ASSIGNMENT:
Through the line that contains "GaN(10-10), with one", return the data below exactly, starting at its first line; leave the rest out.
── EXTRACTED MATERIAL
Simulation summary

Formula	Space group	System	Functional	Remark	Result
GaN(10-10), with one OH on each top Ga and one H on each top N	-	etch step *Ga + *NH2 + HF(g) → *Ga-F + NH3(g) (HF turning NH2 into NH3; once the site has reacted with 1 HF), 0.99 nm² cell	r2SCAN+rVV10	not checked against measurements; a better way to the gas may need less	desorption energy of the gas-phase product 0.64 eV
NiSi	Pnma	free-standing 0.67 nm thick (010) film, 4 atomic layers, with 3.5 N atoms/nm² adsorbed in an ordered layer on the top face	PBEsol on rescaled r2SCAN geometries	not checked against measurements	surface binding energy per adsorbed N atom with respect to ½ N2 (negative if favourable, not ZPE-corrected) -1.20 eV
antipolar orthorhombic (Pbca) Hf0.5Zr0.5O2 with Al on 6.25% of the cation sites and compensating vacancies on 1.56% of the O sites	-	clamped to the polar phase's (001) plane at -3% biaxial strain, in its own lowest orientation, one quasi-random Hf15Zr15Al2O63 cell	r2SCAN+rVV10	not checked against measurements	relative energy with respect to the ferroelectric Pca2_1 film -67.5 meV per formula unit
polar Pca2₁ Hf0.5Zr0.5O2 containing La on 12.5% of cation sites together with compensating O-site vacancies on 3.12% of O sites	-	zero stress, one Hf14Zr14La4O62 special quasirandom structure (SQS)	HSE06	not checked against measurements; the polar phase is strongly distorted	average high-frequency dielectric constant ε∞ 4.46
Cl_i in a-In-Zn-O (In:Zn = 5:1)	-	site that at charge -1 holds Cl as chloride bridging three In cations at 2.57, 2.68 and 2.95 Å, Fermi energy at the conduction band bottom, half of one Cl2 molecule as reference	DD-PBE0	a learned potential made the glass; not checked against measurements; one site in one model	charged-state formation energy (q = -1) -0.11 eV
amorphous In-Ga-Zn-O (In:Ga:Zn = 1:1:2)	-	H atom (neighbours Zn at 1.67 Å (which has 3 O), Zn at 1.70 Å (4 O); nearest O at 2.74 and 2.75 Å) at an O vacancy holding one H (charge +1; as H on metal; the missing O was bonded to 1 In and 2 Zn; nearest metals Zn at 1.8 Å, Zn at 1.9 Å, In at 2.8 Å, Zn at 2.8 Å and Zn at 3.3 Å)	HSE06 on r2SCAN geometries	such values missed their lab check, which had only other elements; a learned potential made the glass; the sign means little, as η is near 1	C_Q(²H) -0.043 MHz; electric-field-gradient (EFG) asymmetry η 0.90
amorphous In-Ga-Zn oxide (In:Ga:Zn = 1:3:6)	-	O atom (bonded to 4 Zn; 2.98 Å from the defect) at an O vacancy (charge 0; the missing O was bonded to 1 In, 2 Ga and 1 Zn; nearest metals Ga at 1.7 Å, Ga at 1.7 Å, Zn at 1.8 Å, In at 2.7 Å and Ga at 3.2 Å)	HSE06 on r2SCAN geometries	such values missed their lab check; a learned potential made the glass	¹⁷O C_Q 1.83 MHz
4H-silicon carbide	-	O_i, in the energetically most favorable arrangement on its migration route	PBEsol	a rival form or path lies close; not checked against measurements	V_rel (q = 0) 9.8 Å³
bare Si(100), with buckled dimers (p(2×2))	-	O atom (bonded to H and C) of intact adsorbed CF3COOH, coverage 0.85 per nm²	r2SCAN ΔSCF on r2SCAN+rVV10 geometries	at best metastable, as a reacted form is lower	O 1s core-level binding energy (CLBE, from the surface's pre-adsorption vacuum level, aligned to one measured peak) 538.04 eV
SiH(SH) + H channel of gas-phase SiH2(SH) dissociation	-	-	r2SCAN-D4//ωB97X-D3(BJ)	not checked against measurements	bond dissociation energy at 0 K 2.47 eV
the reaction Ru(CH2C(CH)CH2)* → Ru* + CH2C(CH)CH2* on Ru(0001)	-	-	harmonic transition-state theory on optB88-vdW//rev-vdW-DF2	the same calculation in rev-vdW-DF2 missed its lab check on barriers	log₁₀ of the forward rate constant kf (s⁻¹) at 200 °C 5.6; log₁₀ of the forward rate constant kf (s⁻¹) at 300 °C 6.9; log₁₀ of the forward rate constant kf (s⁻¹) at 400 °C 7.9; log₁₀(k_−1/s⁻¹), reverse step, per site with θ = 1 for each reacting adsorbate, T = 300 °C 9.2
gas-phase conversion of MoOCl4 to MoO(SiCl3)Cl3 via silylation by Si2Cl6 with release of SiCl4	-	-	transition-state theory with Eckart tunneling on r2SCAN-D4//ωB97X-D3(BJ)	not checked against measurements	log10 k_HPL at 100 °C (k in cm³/molecule/s) -42.6; log10 k_HPL at 200 °C (k in cm³/molecule/s) -36.9; log10 k_HPL at 300 °C (k in cm³/molecule/s) -33.2; log10 k_HPL at 400 °C (k in cm³/molecule/s) -30.5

First-principles data

Calculations on an O atom (bonded to 2 In, 1 Ga and 1 Zn; 3.03 Å from the defect) at an O vacancy (charge +2; the missing O was bonded to 2 In and 1 Zn; nearest metals In at 2.5 Å, Zn at 2.6 Å, In at 2.7 Å, Ga at 3.3 Å and Ga at 3.6 Å) in amorphous InGaZnO4 of low density (4.75 g/cm³) with HSE06 on r2SCAN geometries (remark: such values missed their lab check; a learned potential made the glass; the structure isn't a minimum in HSE06; includes a lasting rearrangement of the glass; the sign means little, as η is near 1) yield a ¹⁷O QCC (C_Q) of -3.48 MHz.
Calculations on the C(CH3)(NCH3)N(CH3)SiH ring adsorbed on Co(0001) with rev-vdW-DF2 (remark: some starts fell apart, so it may be short-lived) yield a d(C–Si) in the adsorbate of 2.30 Å, a d(Si–H) in the adsorbate of 1.78 Å and a d(Si–N) in the adsorbate of 1.70 Å.
With harmonic transition-state theory on optB88-vdW//rev-vdW-DF2, we obtain for the reaction BC* → B* + C* on Si-terminated NiSi2(111) (remark: the same calculation in rev-vdW-DF2 missed its lab check on barriers) a log10 of the forward rate coefficient in s⁻¹ at 200 °C of -10.0, a log10 of the forward rate coefficient in s⁻¹ at 300 °C of -6.0 and a log10 of the forward rate coefficient in s⁻¹ at 400 °C of -3.1.
With scalar-relativistic r2SCAN, we obtain for the Sc–Cu pair (neutral atoms, isolated) (lowest electronic state found) a HOMO energy at 1.1 Å of -3.73 eV, a HOMO energy at 1.2 Å of -3.65 eV, a HOMO energy at 1.3 Å of -3.54 eV, a HOMO energy at 1.4 Å of -3.38 eV, a HOMO energy at 1.5 Å of -3.20 eV and a HOMO energy at 1.6 Å of -3.01 eV.
Calculations on Zr-doped SrTiO3 perovskite (1 Zr replacing Ti per 4 f.u.) ((111) film at 0% biaxial strain, space group P1, pseudocubic axes a ≤ b ≤ c, single domain at 0 K and fixed strain) with LDA (remark: the same calculation in r2SCAN+rVV10 missed its lab check; a very soft mode makes the permittivity uncertain normal to the film; for one orientation of the dopants; the cell is polar, so this may be a frozen ferroelectric's response; omits the quantum motion that keeps real SrTiO3 non-polar) yield a smallest principal component of the static permittivity tensor of 56.0, a middle principal value of the diagonalised static permittivity tensor of 153 and a static dielectric constant κ along the highest-permittivity principal axis of 178.
With DD-r2SCAN, we obtain for a pair made of boron replacing germanium and a silicon-site vacancy (B_Ge–V_Si) in zinc-blende SiGe (an ordered alloy, net spin 1 μB at charge 0 and 2 μB at charge -1) (remark: the spin is unsure; such values missed their lab check) a Franck–Condon shift d_FC in charge state 0, from the geometry of charge state -1 of 0.10 eV, a Huang–Rhys factor S for relaxation in charge state 0 from the geometry of charge state -1 of 10, an accepting-mode phonon energy ħΩ for charge state 0, along the 0/-1 configuration coordinate of 10 meV, a Franck–Condon shift d_FC in charge state -1, from the geometry of charge state 0 of 0.13 eV, a Huang–Rhys factor S for relaxation in charge state -1 from the geometry of charge state 0 of 12 and an accepting-mode phonon energy ħΩ for charge state -1, along the 0/-1 configuration coordinate of 11 meV.
Calculations on a pair made of aluminum replacing silicon and arsenic replacing silicon (Al_Si–As_Si) in alpha-quartz SiO2 (charge +1, spin 1/2, about C1 symmetry, nucleus: O with 1 Si at 1.61 Å and 1 Al at 1.70 Å, 2.72 Å from the atom with the most spin) with PBEsol on HSE06 geometries (remark: HSE06, which gave the structure, may spread the hole too far) yield a ¹⁷O Fermi contact term of -8.16 MHz, an axial component of the ¹⁷O hyperfine tensor, (A∥ − A_iso)/2 of -21.5 MHz, a C_Q(¹⁷O) of -2.62 MHz and a local spin population from Voronoi analysis of 0.140 electrons.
────
WORKED SOLUTION:
Simulation summary

Formula	Space group	System	Functional	Remark	Result
GaN(10-10), with one OH on each top Ga and one H on each top N	-	etch step *Ga + *NH2 + HF(g) → *Ga-F + NH3(g) (HF turning NH2 into NH3; once the site has reacted with 1 HF), 0.99 nm² cell	r2SCAN+rVV10	not checked against measurements; a better way to the gas may need less	desorption energy of the gas-phase product 0.64 eV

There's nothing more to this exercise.